Until the line containing "Fm-3m Au(100) on" has been reproduced, keep reproducing each line of the material below exactly, starting with the first.

————

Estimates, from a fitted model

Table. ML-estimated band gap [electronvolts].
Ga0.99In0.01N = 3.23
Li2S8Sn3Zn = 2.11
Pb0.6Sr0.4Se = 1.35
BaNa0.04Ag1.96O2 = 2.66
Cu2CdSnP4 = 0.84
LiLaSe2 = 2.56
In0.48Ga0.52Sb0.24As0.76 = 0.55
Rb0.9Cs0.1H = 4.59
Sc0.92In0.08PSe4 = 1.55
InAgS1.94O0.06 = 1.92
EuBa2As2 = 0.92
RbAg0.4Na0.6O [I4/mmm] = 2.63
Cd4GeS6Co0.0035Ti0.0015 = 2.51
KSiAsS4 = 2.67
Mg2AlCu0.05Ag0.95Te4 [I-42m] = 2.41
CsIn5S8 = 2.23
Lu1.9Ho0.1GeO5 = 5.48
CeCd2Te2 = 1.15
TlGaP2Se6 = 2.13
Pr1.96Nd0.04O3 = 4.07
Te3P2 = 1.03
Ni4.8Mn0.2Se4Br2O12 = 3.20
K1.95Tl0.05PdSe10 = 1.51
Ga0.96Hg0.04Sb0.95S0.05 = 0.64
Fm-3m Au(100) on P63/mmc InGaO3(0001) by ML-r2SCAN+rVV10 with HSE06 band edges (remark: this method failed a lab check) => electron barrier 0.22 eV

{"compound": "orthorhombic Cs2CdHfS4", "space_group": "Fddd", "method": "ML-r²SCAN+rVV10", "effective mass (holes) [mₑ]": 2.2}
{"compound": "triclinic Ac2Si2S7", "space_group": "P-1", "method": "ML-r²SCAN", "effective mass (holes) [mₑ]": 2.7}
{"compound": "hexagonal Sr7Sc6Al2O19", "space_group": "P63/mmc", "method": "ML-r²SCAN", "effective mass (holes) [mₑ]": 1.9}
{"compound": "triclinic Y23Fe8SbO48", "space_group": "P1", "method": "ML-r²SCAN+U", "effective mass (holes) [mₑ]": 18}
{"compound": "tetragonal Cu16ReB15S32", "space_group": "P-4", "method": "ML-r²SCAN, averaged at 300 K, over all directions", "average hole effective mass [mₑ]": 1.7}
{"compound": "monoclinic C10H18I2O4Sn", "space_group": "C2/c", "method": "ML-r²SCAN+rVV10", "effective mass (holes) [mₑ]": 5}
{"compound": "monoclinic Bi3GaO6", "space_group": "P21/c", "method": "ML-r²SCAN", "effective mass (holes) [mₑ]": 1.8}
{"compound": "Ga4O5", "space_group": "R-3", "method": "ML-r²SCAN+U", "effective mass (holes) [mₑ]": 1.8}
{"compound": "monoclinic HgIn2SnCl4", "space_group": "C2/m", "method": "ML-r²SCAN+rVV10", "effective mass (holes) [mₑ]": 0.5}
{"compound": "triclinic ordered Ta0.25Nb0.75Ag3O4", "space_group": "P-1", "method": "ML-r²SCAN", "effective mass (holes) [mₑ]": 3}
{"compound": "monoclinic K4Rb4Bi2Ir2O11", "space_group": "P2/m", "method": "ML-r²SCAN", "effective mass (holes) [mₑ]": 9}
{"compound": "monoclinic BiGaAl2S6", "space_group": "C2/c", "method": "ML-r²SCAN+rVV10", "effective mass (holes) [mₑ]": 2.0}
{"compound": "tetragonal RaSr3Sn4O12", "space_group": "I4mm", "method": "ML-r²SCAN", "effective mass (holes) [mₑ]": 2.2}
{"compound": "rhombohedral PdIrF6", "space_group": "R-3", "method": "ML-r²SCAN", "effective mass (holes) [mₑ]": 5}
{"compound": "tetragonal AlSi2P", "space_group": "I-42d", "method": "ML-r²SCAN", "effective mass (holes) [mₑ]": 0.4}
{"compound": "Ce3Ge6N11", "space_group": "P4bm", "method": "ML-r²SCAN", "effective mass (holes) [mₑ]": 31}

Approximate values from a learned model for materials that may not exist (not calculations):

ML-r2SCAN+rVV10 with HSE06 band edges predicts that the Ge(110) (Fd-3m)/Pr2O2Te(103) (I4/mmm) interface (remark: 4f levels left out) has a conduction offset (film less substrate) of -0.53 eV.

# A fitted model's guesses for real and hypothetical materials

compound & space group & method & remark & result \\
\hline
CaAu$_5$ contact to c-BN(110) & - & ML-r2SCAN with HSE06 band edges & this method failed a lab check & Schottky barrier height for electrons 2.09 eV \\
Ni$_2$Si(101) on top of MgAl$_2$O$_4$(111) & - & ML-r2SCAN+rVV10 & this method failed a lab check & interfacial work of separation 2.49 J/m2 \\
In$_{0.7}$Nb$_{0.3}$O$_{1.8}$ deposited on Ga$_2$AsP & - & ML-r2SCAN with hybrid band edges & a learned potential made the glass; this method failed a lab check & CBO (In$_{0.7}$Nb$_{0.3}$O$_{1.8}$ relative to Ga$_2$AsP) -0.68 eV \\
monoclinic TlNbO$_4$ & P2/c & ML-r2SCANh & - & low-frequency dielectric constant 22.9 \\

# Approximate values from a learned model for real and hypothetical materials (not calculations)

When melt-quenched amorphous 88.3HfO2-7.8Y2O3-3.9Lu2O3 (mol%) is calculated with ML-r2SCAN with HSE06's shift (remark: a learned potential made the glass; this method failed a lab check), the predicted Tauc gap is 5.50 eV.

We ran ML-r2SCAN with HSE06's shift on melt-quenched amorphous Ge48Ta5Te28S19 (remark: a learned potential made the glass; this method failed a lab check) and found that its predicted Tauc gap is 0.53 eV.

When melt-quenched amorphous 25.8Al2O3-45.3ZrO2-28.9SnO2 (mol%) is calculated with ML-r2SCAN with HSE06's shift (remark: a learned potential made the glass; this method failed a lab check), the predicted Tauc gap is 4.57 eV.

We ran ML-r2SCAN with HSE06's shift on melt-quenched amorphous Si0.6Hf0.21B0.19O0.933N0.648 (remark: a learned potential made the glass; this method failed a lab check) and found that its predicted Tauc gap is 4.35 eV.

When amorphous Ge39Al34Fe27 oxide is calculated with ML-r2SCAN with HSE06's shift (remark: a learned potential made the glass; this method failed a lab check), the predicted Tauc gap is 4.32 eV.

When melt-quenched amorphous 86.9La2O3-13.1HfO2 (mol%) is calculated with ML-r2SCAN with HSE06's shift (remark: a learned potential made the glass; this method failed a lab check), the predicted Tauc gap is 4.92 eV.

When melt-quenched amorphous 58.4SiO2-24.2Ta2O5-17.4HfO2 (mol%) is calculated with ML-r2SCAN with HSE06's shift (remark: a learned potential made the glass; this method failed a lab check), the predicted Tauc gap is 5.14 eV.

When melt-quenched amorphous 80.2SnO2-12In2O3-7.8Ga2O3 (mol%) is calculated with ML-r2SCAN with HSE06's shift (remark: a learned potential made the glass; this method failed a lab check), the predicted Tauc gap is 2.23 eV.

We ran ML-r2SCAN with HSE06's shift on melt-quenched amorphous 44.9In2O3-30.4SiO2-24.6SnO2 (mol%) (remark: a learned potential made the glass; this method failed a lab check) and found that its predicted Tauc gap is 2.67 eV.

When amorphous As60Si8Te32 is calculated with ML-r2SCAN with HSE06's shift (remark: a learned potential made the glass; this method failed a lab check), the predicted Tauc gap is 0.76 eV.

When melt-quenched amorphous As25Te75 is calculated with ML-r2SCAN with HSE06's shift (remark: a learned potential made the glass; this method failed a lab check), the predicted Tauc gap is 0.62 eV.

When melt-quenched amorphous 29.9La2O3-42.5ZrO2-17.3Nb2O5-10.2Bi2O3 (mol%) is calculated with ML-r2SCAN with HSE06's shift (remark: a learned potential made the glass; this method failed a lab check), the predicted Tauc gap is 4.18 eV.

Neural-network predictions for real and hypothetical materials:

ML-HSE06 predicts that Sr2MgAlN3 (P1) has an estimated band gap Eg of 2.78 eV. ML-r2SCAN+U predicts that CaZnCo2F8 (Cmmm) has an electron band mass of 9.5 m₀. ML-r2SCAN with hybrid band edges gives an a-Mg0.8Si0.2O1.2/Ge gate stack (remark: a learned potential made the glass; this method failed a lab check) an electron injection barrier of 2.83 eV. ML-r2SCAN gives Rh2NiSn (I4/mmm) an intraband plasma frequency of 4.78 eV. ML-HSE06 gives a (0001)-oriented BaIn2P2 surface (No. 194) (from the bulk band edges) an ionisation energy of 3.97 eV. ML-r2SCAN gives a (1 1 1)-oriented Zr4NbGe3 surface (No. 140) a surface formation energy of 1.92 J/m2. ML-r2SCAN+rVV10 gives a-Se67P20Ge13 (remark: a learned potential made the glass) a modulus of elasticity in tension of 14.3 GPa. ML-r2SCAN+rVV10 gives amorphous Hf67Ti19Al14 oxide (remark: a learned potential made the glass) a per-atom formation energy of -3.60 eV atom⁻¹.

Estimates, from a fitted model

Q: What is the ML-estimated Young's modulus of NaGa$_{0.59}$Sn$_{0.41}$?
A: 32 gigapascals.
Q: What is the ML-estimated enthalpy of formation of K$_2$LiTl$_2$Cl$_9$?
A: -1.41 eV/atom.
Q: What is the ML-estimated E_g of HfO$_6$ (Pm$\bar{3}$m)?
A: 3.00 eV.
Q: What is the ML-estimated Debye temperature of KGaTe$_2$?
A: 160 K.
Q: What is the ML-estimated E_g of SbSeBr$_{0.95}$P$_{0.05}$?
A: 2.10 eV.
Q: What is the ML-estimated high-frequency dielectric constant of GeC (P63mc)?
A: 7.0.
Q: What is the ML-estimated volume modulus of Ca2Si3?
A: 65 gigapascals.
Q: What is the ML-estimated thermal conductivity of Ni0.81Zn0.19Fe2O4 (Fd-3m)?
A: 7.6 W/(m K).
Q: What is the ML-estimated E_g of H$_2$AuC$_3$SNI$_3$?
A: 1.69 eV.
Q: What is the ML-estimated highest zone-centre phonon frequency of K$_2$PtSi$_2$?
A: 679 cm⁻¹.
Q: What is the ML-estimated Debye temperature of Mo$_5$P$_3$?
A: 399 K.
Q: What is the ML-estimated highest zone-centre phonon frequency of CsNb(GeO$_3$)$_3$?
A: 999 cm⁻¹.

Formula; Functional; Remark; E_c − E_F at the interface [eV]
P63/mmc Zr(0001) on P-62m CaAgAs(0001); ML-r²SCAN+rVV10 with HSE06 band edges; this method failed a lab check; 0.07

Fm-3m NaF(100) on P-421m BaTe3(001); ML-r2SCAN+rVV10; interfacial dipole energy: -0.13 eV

————

- [Exercise answer]:
Estimates, from a fitted model

Table. ML-estimated band gap [electronvolts].
Ga0.99In0.01N = 3.23
Li2S8Sn3Zn = 2.11
Pb0.6Sr0.4Se = 1.35
BaNa0.04Ag1.96O2 = 2.66
Cu2CdSnP4 = 0.84
LiLaSe2 = 2.56
In0.48Ga0.52Sb0.24As0.76 = 0.55
Rb0.9Cs0.1H = 4.59
Sc0.92In0.08PSe4 = 1.55
InAgS1.94O0.06 = 1.92
EuBa2As2 = 0.92
RbAg0.4Na0.6O [I4/mmm] = 2.63
Cd4GeS6Co0.0035Ti0.0015 = 2.51
KSiAsS4 = 2.67
Mg2AlCu0.05Ag0.95Te4 [I-42m] = 2.41
CsIn5S8 = 2.23
Lu1.9Ho0.1GeO5 = 5.48
CeCd2Te2 = 1.15
TlGaP2Se6 = 2.13
Pr1.96Nd0.04O3 = 4.07
Te3P2 = 1.03
Ni4.8Mn0.2Se4Br2O12 = 3.20
K1.95Tl0.05PdSe10 = 1.51
Ga0.96Hg0.04Sb0.95S0.05 = 0.64
Fm-3m Au(100) on P63/mmc InGaO3(0001) by ML-r2SCAN+rVV10 with HSE06 band edges (remark: this method failed a lab check) => electron barrier 0.22 eV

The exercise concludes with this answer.